Within the material, how many of the lines include the word "quenched"? State only that number.

+---+

ML estimates for known or invented materials (not first-principles results)

## monolayer PdSe2 on Zn(0001)
ML-r2SCAN+rVV10 with HSE06 band edges results
remark: this method failed a lab check
E<sub>c</sub> − E<sub>F</sub> at the interface: 0.72 eV

## amorphous Nb41Si29La24Zr6 oxide
ML-r2SCAN+rVV10 results
remark: a learned potential made the glass
gravimetric density: 4.51 g/cm^3

## RbTb(CO3)2 (space group C2/c)
ML-DFT-r2SCAN results
remark: without LO-TO splitting
highest Γ-point phonon frequency: 1560 cm-1

## LiMgCr<sub>4</sub>S<sub>8</sub> (space group F-43m)
ML-DFT-r2SCAN results
remark: without LO-TO splitting
highest Γ-point phonon frequency: 391 cm-1

## cubic InP(110) with a bct In(110) overlayer
ML-r2SCAN+rVV10 results
remark: this method failed a lab check
work of separation: 0.87 J/m²

## Ba2SnSeS3 (space group Ama2)
ML-r2SCAN and r2SCAN+rVV10 results
high-frequency dielectric constant: 4.89

## MoN contact to AlGaAs<sub>2</sub>(110)
ML-DFT-r2SCAN results
interfacial energy σ: -2.41 J/m²

## RbMn<sub>2</sub>Te<sub>4</sub> (space group P2/m)
ML-DFT-r2SCAN results
E<sub>form</sub>: -0.64 eV atom⁻¹

## ScB(001) slab (space group I4<sub>1</sub>/amd)
ML-DFT-PBEsol results
surface energy σ: 1.07 J/m²

## CaMg<sub>8</sub>ZnH<sub>4</sub>O<sub>12</sub>(100) slab (space group P-42<sub>1</sub>m)
ML-r2SCAN+U+rVV10 results
ionization potential (IP): 5.12 eV

## Zr<sub>2</sub>In (space group P6<sub>3</sub>/mmc)
ML-DFT-PBEsol results
B<sub>0</sub>: 106 GPa

## BaSrV<sub>2</sub>O<sub>6</sub> (space group Cmc2<sub>1</sub>)
ML-r2SCAN+U results
conduction-band effective mass: 2.00 m₀

## BiTi<sub>2</sub>O<sub>5</sub> (space group P-1), neutral oxygen vacancy, O-rich conditions
ML-DFT-r2SCAN results
formation energy E<sub>f</sub>: 4.62 eV

## melt-quenched amorphous Si<sub>0.51</sub>Ta<sub>0.31</sub>Al<sub>0.13</sub>Sc<sub>0.05</sub>O<sub>x</sub>
ML-DFT-r2SCAN results
remark: a learned potential made the glass
dielectric constant κ (static): 7.38

## melt-quenched amorphous Si<sub>0.5</sub>Ta<sub>0.36</sub>Al<sub>0.14</sub>O<sub>x</sub>
an ML model of a learned potential results
specific mass: 3.97 g/cm^3

## Zr2N2S (space group P63/mmc), Al on Zr's site, in the growth that favours it most
ML-r2SCAN with HSE06 band edges results
remark: further charges may be stable
midgap formation energy: 2.25 eV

+---+

* WRITTEN REPLY *
2